• **WHAT IS BEING ASKED**: The lines to reproduce run from the one containing "A: The mean electron effective mass is 0.76" to the end of the listing. Reproduce them exactly, both ends included, and nothing else.

• **DATA EXTRACTS**:

══════════

Estimates from a network trained on simulations for possibly hypothetical materials (not first-principles results).

[ML-r2SCAN] a-Ta22.3Hf5.5Pb2.7O69.5 (remark: a learned potential made the glass): static dielectric constant = 19
[ML-r2SCAN] amorphous Al64Y23Hf13 oxide (remark: a learned potential made the glass): static dielectric constant = 12
[ML-r2SCAN] a-Si27.7Hf8.1Y2.7O33.2N28.3 (remark: a learned potential made the glass): static dielectric constant = 10
[ML-r2SCAN] amorphous Ni76Pb19La5 oxide (remark: a learned potential made the glass): static dielectric constant = 16
[ML-r2SCAN] a-InGeTeSe (atomic ratio In:Ge:Te:Se = 14:25:40:21) (remark: a learned potential made the glass): static dielectric constant = 22
[ML-r2SCAN] a-Hf25Zr6.3Ti2O66.7 (remark: a learned potential made the glass): static dielectric constant = 21
[ML-r2SCAN] amorphous Zn77Sn15P8 oxide (remark: a learned potential made the glass): static dielectric constant = 13
[ML-r2SCAN] a-In22.9Zn10.5W5.4O61.2 (remark: a learned potential made the glass): static dielectric constant = 17
[ML-r2SCAN] amorphous As62Hf15Zn14Ga9 oxide (remark: a learned potential made the glass): static dielectric constant = 10
[ML-r2SCAN] amorphous Sn57In25Al18 oxide (remark: a learned potential made the glass): static dielectric constant = 14
[ML-r2SCAN] a-Zn41Ga7.2O51.8 (remark: a learned potential made the glass): static dielectric constant = 12
[ML-r2SCAN] amorphous Zn49In32Fe12Sn7 oxide (remark: a learned potential made the glass): static dielectric constant = 15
Output of a DFT surrogate

ML-r²SCAN run on Ni3Nb gate on a-Al2O3 (remark: a learned potential made the glass) finished: work of adhesion W_ad for rigid separation = 1.8 J/m^2
ML-HSE06 with spin–orbit coupling run on AlP0.6875As0.3125/Zn0.5Cd0.3125Mg0.1875Te interface, pseudomorphic on Zn0.5625Cd0.4375Se(110) (remark: this method failed a lab check) finished: ΔE_v (AlAs0.3125P0.6875 relative to Zn0.5Cd0.3125Mg0.1875Te) = -0.7 eV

Q: What does ML-r²SCAN+rVV10 give for CsRbSc2Se4 (No. 187)?
A: The mean electron effective mass is 0.72 electron masses.

Task: estimate the ML-r²SCAN+rVV10 result for Sr5HgSe6 (C2/m).
Answer: mean electron effective mass 0.38 electron masses

Q: What does ML-r2SCAN meta-GGA give for BaCa2H8Mn (No. 164)?
A: The mean electron effective mass is 2.75 electron masses.

Q: What does ML-r2SCAN meta-GGA give for H2IO6RbSe2Zn (No. 13)?
A: The mean electron effective mass is 1.43 electron masses.

Q: What does ML-r2SCAN meta-GGA give for Ga3IrLa3O10 (No. 160)?
A: The mean electron effective mass is 1.73 electron masses.

Q: What does ML-r2SCAN meta-GGA give for Pb(IO3)2 (P21/c)?
A: The mean electron effective mass is 1.22 electron masses.

Task: estimate the ML-r2SCAN meta-GGA result for AuF7MgSn (No. 3).
Answer: mean electron effective mass 0.74 electron masses

Task: estimate the ML-r²SCAN+U result for F6In2Mn (No. 62).
Answer: mean electron effective mass 0.77 electron masses

Task: estimate the ML-r2SCAN meta-GGA result for RbMgH3 (R-3m).
Answer: mean electron effective mass 0.42 electron masses

Q: What does ML-r²SCAN+rVV10 give for Ac3I13InRb3 (No. 229)?
A: The mean electron effective mass is 0.85 electron masses.

Task: estimate the ML-r2SCAN meta-GGA result for GeLi2O12Te3 (No. 166).
Answer: mean electron effective mass 0.37 electron masses

Task: estimate the ML-r2SCAN meta-GGA result for SrAgPdH6 (C2/c).
Answer: mean electron effective mass 0.51 electron masses

Q: What does ML-r²SCAN+rVV10 give for C9H10HoN3O9 (P-1)?
A: The mean electron effective mass is 8.0 electron masses.

Q: What does ML-r2SCAN meta-GGA give for AgLiPa2S6 (No. 146)?
A: The mean electron effective mass is 9.5 electron masses.

Q: What does ML-r²SCAN+rVV10 give for RbBr·H2O (No. 51)?
A: The mean electron effective mass is 0.39 electron masses.

Task: estimate the ML-r²SCAN+rVV10 result for Br6FeNb3S (No. 8).
Answer: mean electron effective mass 5.3 electron masses

Task: estimate the ML-r2SCAN meta-GGA result for AlGaLi2O4 (No. 166).
Answer: mean electron effective mass 0.46 electron masses

Q: What does ML-r2SCAN meta-GGA give for Br8NbP2Y (No. 12)?
A: The mean electron effective mass is 3.3 electron masses.

Task: estimate the ML-r²SCAN+U result for CrF5K2O (No. 63).
Answer: mean electron effective mass 25.2 electron masses

Q: What does ML-r2SCAN meta-GGA give for Ca2(SO4)2·Cs2O (P31)?
A: The mean electron effective mass is 0.52 electron masses.

Q: What does ML-r²SCAN+U give for F4GaSr (No. 140)?
A: The mean electron effective mass is 0.76 electron masses.

Task: estimate the ML-r²SCAN+U result for Sr2LaMoO6 (C2/m).
Answer: mean electron effective mass 1.15 electron masses

Task: estimate the ML-r2SCAN meta-GGA result for Li2W2O7 (lithium ditungstate) (No. 2).
Answer: mean electron effective mass 6.9 electron masses

Q: What does ML-r2SCAN meta-GGA give for Ca5Cd5F12H8Sr2 (No. 2)?
A: The mean electron effective mass is 0.83 electron masses.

══════════

• **SOLUTION TO THE PROBLEM**:
A: The mean electron effective mass is 0.76 electron masses.

Task: estimate the ML-r²SCAN+U result for Sr2LaMoO6 (C2/m).
Answer: mean electron effective mass 1.15 electron masses

Task: estimate the ML-r2SCAN meta-GGA result for Li2W2O7 (lithium ditungstate) (No. 2).
Answer: mean electron effective mass 6.9 electron masses

Q: What does ML-r2SCAN meta-GGA give for Ca5Cd5F12H8Sr2 (No. 2)?
A: The mean electron effective mass is 0.83 electron masses.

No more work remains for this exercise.